(Task requirements): Give again only those lines from the start of the entries through the line holding "r2SCAN run on Ba2Ag15Ga2", leaving them as they are.

(Dataset records)

Calculated properties

r2SCAN run on Ac₂ONF [P3m1, no. 156] finished: electrons per atom (filled shells, N 2p) = 3.8, band centre from the valence band top (filled shells, N 2p) = -0.88 eV, electrons per atom (filled shells, F 2p) = 5.5, band centre from the valence band top (filled shells, F 2p) = -5.54 eV
r2SCAN run on Hf₂Si (dihafnium silicide) [Pnma, no. 62] finished: electrons per atom (filled shells, Hf 5d) = 3.2, band centre from the Fermi level (filled shells, Hf 5d) = -2.12 eV, electrons per atom (filled shells, Si 3p) = 3.0, band centre from the Fermi level (filled shells, Si 3p) = -3.28 eV
r2SCAN run on Rh₂AgSn [Fm3̄m, no. 225] finished: electrons per atom (filled shells, Sn 5p) = 2.6, band centre from the Fermi level (filled shells, Sn 5p) = -3.96 eV
r2SCAN run on La₂IrZn₃Ga₄ [P4̄m2, no. 115] finished: electrons per atom (filled shells, Zn 3d) = 9.9, band centre from the Fermi level (filled shells, Zn 3d) = -7.60 eV, electrons per atom (filled shells, Ga 4s) = 1.3, band centre from the Fermi level (filled shells, Ga 4s) = -6.58 eV, electrons per atom (filled shells, Ga 4p) = 2.5, band centre from the Fermi level (filled shells, Ga 4p) = -2.84 eV
r2SCAN run on LiGaRh₄O₈ [F4̄3m, no. 216] finished: electrons per atom (filled shells, O 2p) = 4.9, band centre from the valence band top (filled shells, O 2p) = -4.79 eV
r2SCAN run on Mg₂Pd₅ [C2/c, no. 15] finished: electrons per atom (filled shells, Pd 4d) = 9.5, band centre from the Fermi level (filled shells, Pd 4d) = -2.56 eV
r2SCAN run on Ba2Ag15Ga2 [R-3m] finished: electrons per atom (filled shells, Ba 5p) = 6.0, band centre from the Fermi level (filled shells, Ba 5p) = -13.98 eV, electrons per atom (filled shells, Ag 4d) = 9.9, band centre from the Fermi level (filled shells, Ag 4d) = -4.88 eV, electrons per atom (filled shells, Ga 4s) = 1.5, band centre from the Fermi level (filled shells, Ga 4s) = -5.74 eV
r2SCAN run on Ti₅Ru₆As [Immm, no. 71] finished: electrons per atom (filled shells, Ti 3d) = 2.8, band centre from the Fermi level (filled shells, Ti 3d) = -3.17 eV, electrons per atom (filled shells, Ru 4d) = 7.4, band centre from the Fermi level (filled shells, Ru 4d) = -3.46 eV, electrons per atom (filled shells, As 4s) = 1.5, band centre from the Fermi level (filled shells, As 4s) = -13.33 eV
r2SCAN run on Ba2IrPdZn6 [Fm-3m] finished: electrons per atom (filled shells, Ba 5p) = 6.0, band centre from the Fermi level (filled shells, Ba 5p) = -14.23 eV, electrons per atom (filled shells, Ir 5d) = 8.7, band centre from the Fermi level (filled shells, Ir 5d) = -2.64 eV, electrons per atom (filled shells, Pd 4d) = 9.6, band centre from the Fermi level (filled shells, Pd 4d) = -3.49 eV
r2SCAN run on RhTeS₂ [R3̄m, no. 166] finished: electrons per atom (filled shells, Rh 4d) = 7.8, band centre from the Fermi level (filled shells, Rh 4d) = -3.24 eV, electrons per atom (filled shells, Te 5s) = 2.0, band centre from the Fermi level (filled shells, Te 5s) = -11.08 eV, electrons per atom (filled shells, Te 5p) = 3.8, band centre from the Fermi level (filled shells, Te 5p) = -2.97 eV
r2SCAN+rVV10 run on C6H12Cl6N8O2P6 [P-1] finished: electrons per atom (filled shells, C 2p) = 3.0, band centre from the valence band top (filled shells, C 2p) = -4.56 eV, electrons per atom (filled shells, H 1s) = 0.7, band centre from the valence band top (filled shells, H 1s) = -4.79 eV, electrons per atom (filled shells, P 3p) = 1.5, band centre from the valence band top (filled shells, P 3p) = -6.21 eV
r2SCAN run on Rb₄CdV₅O₁₅Cl [P4, no. 75] finished: electrons per atom (filled shells, Rb 4p) = 6.0, band centre from the valence band top (filled shells, Rb 4p) = -8.22 eV, electrons per atom (filled shells, Cd 4d) = 10, band centre from the valence band top (filled shells, Cd 4d) = -5.83 eV, electrons per atom (filled shells, V 3d) = 2.9, band centre from the valence band top (filled shells, V 3d) = -3.04 eV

Calculated properties

Crystal & Symmetry & Functional & Computed largest Eg near the Fermi energy [eV] & Computed energy gap between occupied and unoccupied states [eV] \\
\hline
trigonal Mg4 S7 Se1 Zn4 & No. 156 & r²SCAN+D3(BJ)-ATM & 2.621 & 2.621 \\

(End Dataset records)

(Problem solution):
Calculated properties

r2SCAN run on Ac₂ONF [P3m1, no. 156] finished: electrons per atom (filled shells, N 2p) = 3.8, band centre from the valence band top (filled shells, N 2p) = -0.88 eV, electrons per atom (filled shells, F 2p) = 5.5, band centre from the valence band top (filled shells, F 2p) = -5.54 eV
r2SCAN run on Hf₂Si (dihafnium silicide) [Pnma, no. 62] finished: electrons per atom (filled shells, Hf 5d) = 3.2, band centre from the Fermi level (filled shells, Hf 5d) = -2.12 eV, electrons per atom (filled shells, Si 3p) = 3.0, band centre from the Fermi level (filled shells, Si 3p) = -3.28 eV
r2SCAN run on Rh₂AgSn [Fm3̄m, no. 225] finished: electrons per atom (filled shells, Sn 5p) = 2.6, band centre from the Fermi level (filled shells, Sn 5p) = -3.96 eV
r2SCAN run on La₂IrZn₃Ga₄ [P4̄m2, no. 115] finished: electrons per atom (filled shells, Zn 3d) = 9.9, band centre from the Fermi level (filled shells, Zn 3d) = -7.60 eV, electrons per atom (filled shells, Ga 4s) = 1.3, band centre from the Fermi level (filled shells, Ga 4s) = -6.58 eV, electrons per atom (filled shells, Ga 4p) = 2.5, band centre from the Fermi level (filled shells, Ga 4p) = -2.84 eV
r2SCAN run on LiGaRh₄O₈ [F4̄3m, no. 216] finished: electrons per atom (filled shells, O 2p) = 4.9, band centre from the valence band top (filled shells, O 2p) = -4.79 eV
r2SCAN run on Mg₂Pd₅ [C2/c, no. 15] finished: electrons per atom (filled shells, Pd 4d) = 9.5, band centre from the Fermi level (filled shells, Pd 4d) = -2.56 eV
r2SCAN run on Ba2Ag15Ga2 [R-3m] finished: electrons per atom (filled shells, Ba 5p) = 6.0, band centre from the Fermi level (filled shells, Ba 5p) = -13.98 eV, electrons per atom (filled shells, Ag 4d) = 9.9, band centre from the Fermi level (filled shells, Ag 4d) = -4.88 eV, electrons per atom (filled shells, Ga 4s) = 1.5, band centre from the Fermi level (filled shells, Ga 4s) = -5.74 eV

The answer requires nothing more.